What is required ->
The lines to repeat run from the one containing "La2Rh2Mn, Immm, ML-r2SCAN, plasma" through the last line of the records below; repeat them exactly and give nothing more.
==============================
formula, symmetry, method, result
Sc2MnCo3, #5, ML-r2SCAN, plasma frequency 2.75 eV
EuPt4In, #216, ML-r2SCAN, plasma frequency 3.27 eV
Zn3Al4, #186, ML-r2SCAN, unscreened plasma frequency ω_p from the r²SCAN functional 9.03 eV
MgCuAs2, #129, ML-r2SCAN, plasma frequency 5.75 eV
Th2ScC, Cmcm, ML-r2SCAN, unscreened plasma frequency ω_p from the r²SCAN functional 3.11 eV
Fe4Ni3Pt4, #166, ML-r2SCAN, plasma frequency 5.54 eV
Ca2AuAl6Nb4, #166, ML-r2SCAN, plasma frequency 2.78 eV
Nd3AlGa2Bi6, #160, ML-r2SCAN+rVV10, plasma frequency 2.41 eV
CaPt6Zn6, #71, ML-r2SCAN, plasma frequency 4.78 eV
CaPdPtAl5, #44, ML-r2SCAN, plasma frequency 5.16 eV
Ni2Cu7Zn3, Pbcm, ML-r2SCAN, plasma frequency 5.96 eV
HfRuPdGa, P-3m1, ML-r2SCAN, plasma frequency 4.04 eV
La7Zn4Cu8Pd3, #139, ML-r2SCAN, plasma frequency 3.10 eV
La2Rh2Mn, Immm, ML-r2SCAN, plasma frequency 2.90 eV
Co2Pd4As3, Amm2, ML-r2SCAN, plasma frequency 2.82 eV
Hf3SnHgAs6, R-3m, ML-r2SCAN+rVV10, plasma frequency 2.77 eV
==============================
Output of the task ->
La2Rh2Mn, Immm, ML-r2SCAN, plasma frequency 2.90 eV
Co2Pd4As3, Amm2, ML-r2SCAN, plasma frequency 2.82 eV
Hf3SnHgAs6, R-3m, ML-r2SCAN+rVV10, plasma frequency 2.77 eV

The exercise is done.